YOUR INSTRUCTIONS => Once the line containing "Ta 3.986 1.811 20.647" is found in the entries below, reproduce it and every line after it, stopping at and including the line containing "Ta 1.338 8.66 19.329"; reproduce nothing else, and keep each line exact.

PROVIDED INFORMATION =>
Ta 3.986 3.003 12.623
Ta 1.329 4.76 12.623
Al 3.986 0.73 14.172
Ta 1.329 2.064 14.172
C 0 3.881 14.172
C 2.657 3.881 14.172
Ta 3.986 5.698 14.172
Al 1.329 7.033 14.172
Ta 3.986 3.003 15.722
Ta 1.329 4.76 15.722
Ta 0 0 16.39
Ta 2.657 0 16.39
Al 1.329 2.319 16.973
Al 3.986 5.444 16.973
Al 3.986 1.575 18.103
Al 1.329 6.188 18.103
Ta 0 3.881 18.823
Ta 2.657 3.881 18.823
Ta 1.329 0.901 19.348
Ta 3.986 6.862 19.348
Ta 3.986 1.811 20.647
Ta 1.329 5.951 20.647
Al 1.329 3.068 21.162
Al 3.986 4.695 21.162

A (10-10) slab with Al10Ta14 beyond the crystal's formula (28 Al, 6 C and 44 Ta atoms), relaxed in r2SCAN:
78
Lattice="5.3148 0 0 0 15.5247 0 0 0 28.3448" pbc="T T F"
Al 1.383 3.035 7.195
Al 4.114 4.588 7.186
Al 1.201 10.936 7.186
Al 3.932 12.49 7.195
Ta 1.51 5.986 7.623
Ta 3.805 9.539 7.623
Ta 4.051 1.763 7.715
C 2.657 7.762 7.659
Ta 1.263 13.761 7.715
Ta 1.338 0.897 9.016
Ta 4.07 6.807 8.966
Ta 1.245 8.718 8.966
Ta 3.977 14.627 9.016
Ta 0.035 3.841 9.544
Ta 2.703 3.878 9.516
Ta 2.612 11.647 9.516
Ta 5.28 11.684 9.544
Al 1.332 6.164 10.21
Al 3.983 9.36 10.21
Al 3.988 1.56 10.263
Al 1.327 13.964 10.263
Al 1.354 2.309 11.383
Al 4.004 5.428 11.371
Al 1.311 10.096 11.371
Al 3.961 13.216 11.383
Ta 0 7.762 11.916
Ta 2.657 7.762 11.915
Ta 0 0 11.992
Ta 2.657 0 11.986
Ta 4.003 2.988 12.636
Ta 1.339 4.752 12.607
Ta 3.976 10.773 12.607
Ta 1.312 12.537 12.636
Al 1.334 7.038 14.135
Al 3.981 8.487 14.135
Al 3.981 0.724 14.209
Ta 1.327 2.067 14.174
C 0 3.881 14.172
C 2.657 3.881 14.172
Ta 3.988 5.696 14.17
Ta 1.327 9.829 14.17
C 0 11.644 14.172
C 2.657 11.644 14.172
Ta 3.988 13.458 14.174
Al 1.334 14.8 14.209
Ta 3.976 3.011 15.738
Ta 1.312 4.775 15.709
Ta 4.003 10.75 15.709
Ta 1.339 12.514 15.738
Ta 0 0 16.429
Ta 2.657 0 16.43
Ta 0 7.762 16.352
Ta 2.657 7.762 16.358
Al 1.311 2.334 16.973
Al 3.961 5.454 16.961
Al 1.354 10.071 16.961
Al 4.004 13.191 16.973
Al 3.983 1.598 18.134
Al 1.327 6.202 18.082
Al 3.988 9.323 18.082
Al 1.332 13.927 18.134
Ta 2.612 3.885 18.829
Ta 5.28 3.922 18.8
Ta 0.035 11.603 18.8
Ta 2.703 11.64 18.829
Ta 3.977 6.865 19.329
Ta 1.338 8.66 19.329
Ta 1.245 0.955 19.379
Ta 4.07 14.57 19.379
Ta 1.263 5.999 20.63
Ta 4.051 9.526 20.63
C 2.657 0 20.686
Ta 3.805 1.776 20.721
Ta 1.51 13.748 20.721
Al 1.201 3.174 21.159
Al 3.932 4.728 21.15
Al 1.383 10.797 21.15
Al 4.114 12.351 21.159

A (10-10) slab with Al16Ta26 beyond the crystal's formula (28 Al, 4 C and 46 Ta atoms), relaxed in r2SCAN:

ANSWER FOR THIS EXERCISE =>
Ta 3.986 1.811 20.647
Ta 1.329 5.951 20.647
Al 1.329 3.068 21.162
Al 3.986 4.695 21.162

A (10-10) slab with Al10Ta14 beyond the crystal's formula (28 Al, 6 C and 44 Ta atoms), relaxed in r2SCAN:
78
Lattice="5.3148 0 0 0 15.5247 0 0 0 28.3448" pbc="T T F"
Al 1.383 3.035 7.195
Al 4.114 4.588 7.186
Al 1.201 10.936 7.186
Al 3.932 12.49 7.195
Ta 1.51 5.986 7.623
Ta 3.805 9.539 7.623
Ta 4.051 1.763 7.715
C 2.657 7.762 7.659
Ta 1.263 13.761 7.715
Ta 1.338 0.897 9.016
Ta 4.07 6.807 8.966
Ta 1.245 8.718 8.966
Ta 3.977 14.627 9.016
Ta 0.035 3.841 9.544
Ta 2.703 3.878 9.516
Ta 2.612 11.647 9.516
Ta 5.28 11.684 9.544
Al 1.332 6.164 10.21
Al 3.983 9.36 10.21
Al 3.988 1.56 10.263
Al 1.327 13.964 10.263
Al 1.354 2.309 11.383
Al 4.004 5.428 11.371
Al 1.311 10.096 11.371
Al 3.961 13.216 11.383
Ta 0 7.762 11.916
Ta 2.657 7.762 11.915
Ta 0 0 11.992
Ta 2.657 0 11.986
Ta 4.003 2.988 12.636
Ta 1.339 4.752 12.607
Ta 3.976 10.773 12.607
Ta 1.312 12.537 12.636
Al 1.334 7.038 14.135
Al 3.981 8.487 14.135
Al 3.981 0.724 14.209
Ta 1.327 2.067 14.174
C 0 3.881 14.172
C 2.657 3.881 14.172
Ta 3.988 5.696 14.17
Ta 1.327 9.829 14.17
C 0 11.644 14.172
C 2.657 11.644 14.172
Ta 3.988 13.458 14.174
Al 1.334 14.8 14.209
Ta 3.976 3.011 15.738
Ta 1.312 4.775 15.709
Ta 4.003 10.75 15.709
Ta 1.339 12.514 15.738
Ta 0 0 16.429
Ta 2.657 0 16.43
Ta 0 7.762 16.352
Ta 2.657 7.762 16.358
Al 1.311 2.334 16.973
Al 3.961 5.454 16.961
Al 1.354 10.071 16.961
Al 4.004 13.191 16.973
Al 3.983 1.598 18.134
Al 1.327 6.202 18.082
Al 3.988 9.323 18.082
Al 1.332 13.927 18.134
Ta 2.612 3.885 18.829
Ta 5.28 3.922 18.8
Ta 0.035 11.603 18.8
Ta 2.703 11.64 18.829
Ta 3.977 6.865 19.329
Ta 1.338 8.66 19.329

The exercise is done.